▶ **What needs to be done**
Scan the entries below for the word "gigapascals" and copy every line where it turns up.

▶ **Stored records**
--- --- ---

{"formula": "La2TaNbN4O2", "sg": "No. 6", "case": "constrained to the Y2TaNbN4O2 lattice", "xc": "r²SCAN", "hole eff. mass (directional harmonic avg.) [m_0]": 1.229}
{"formula": "C6H6BrN", "sg": "No. 11", "xc": "LDA", "remark": "doubtful", "hole eff. mass (directional harmonic avg.) [m_0]": 5.117}
{"formula": "AlBNP", "sg": "No. 12", "case": "at 5 gigapascals", "xc": "LDA", "hole eff. mass (directional harmonic avg.) [m_0]": 0.553}
{"formula": "InIrF6", "sg": "No. 148", "xc": "N12-SX", "remark": "doubtful", "hole eff. mass (directional harmonic avg.) [m_0]": 7.054}
{"formula": "Al4CO4", "sg": "Cmc21", "case": "+1.5% uniaxial strain along [001]", "xc": "PBEsol", "remark": "doubtful", "hole eff. mass (directional harmonic avg.) [m_0]": 5.841}
{"formula": "Cs2TaOBr5", "sg": "No. 107", "xc": "TASK", "hole eff. mass (directional harmonic avg.) [m_0]": 1.806}
{"formula": "CdZn4Se3Te2", "sg": "No. 8", "case": "biaxially strained by +0.8% in the (001) plane", "xc": "HSE06", "remark": "doubtful", "hole eff. mass (directional harmonic avg.) [m_0]": 0.298}
{"formula": "C9H6AuClN3PS3", "sg": "No. 2", "case": "at 4 gigapascals", "xc": "M11-L", "hole eff. mass (directional harmonic avg.) [m_0]": 1.710}
{"formula": "C6H4F8N2O6", "sg": "P-1", "case": "-1.5% uniaxial strain along [100], other dimensions held", "xc": "r²SCAN+D3(BJ)", "remark": "doubtful", "hole eff. mass (directional harmonic avg.) [m_0]": 5.750}
{"formula": "beta-Al2TiO5", "case": "under uniaxial strain of +2% in the [001] direction, other dimensions fixed", "xc": "vdW-DF2", "hole eff. mass (directional harmonic avg.) [m_0]": 1.116}
{"formula": "Ba3NiO4", "sg": "No. 167", "xc": "PBEsol", "remark": "doubtful", "hole eff. mass (directional harmonic avg.) [m_0]": 3.995}
{"formula": "Sc4In3N7", "sg": "I4/mmm", "xc": "r²SCAN", "hole eff. mass (directional harmonic avg.) [m_0]": 0.505}
{"formula": "AgZn2GaS4", "sg": "Aem2", "xc": "r²SCAN-L", "remark": "doubtful", "hole eff. mass (directional harmonic avg.) [m_0]": 0.989}
{"formula": "Al4As3Sb", "sg": "R3m", "xc": "N12", "hole eff. mass (directional harmonic avg.) [m_0]": 0.258}
{"formula": "La2NiZnO6", "sg": "C2/m", "xc": "r²SCAN", "remark": "doubtful", "hole eff. mass (directional harmonic avg.) [m_0]": 1.145}
{"formula": "SnPtS2Se2", "sg": "No. 6", "xc": "LDA", "hole eff. mass (directional harmonic avg.) [m_0]": 0.573}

--- --- ---

▶ **Expected answer**
{"formula": "AlBNP", "sg": "No. 12", "case": "at 5 gigapascals", "xc": "LDA", "hole eff. mass (directional harmonic avg.) [m_0]": 0.553}
{"formula": "C9H6AuClN3PS3", "sg": "No. 2", "case": "at 4 gigapascals", "xc": "M11-L", "hole eff. mass (directional harmonic avg.) [m_0]": 1.710}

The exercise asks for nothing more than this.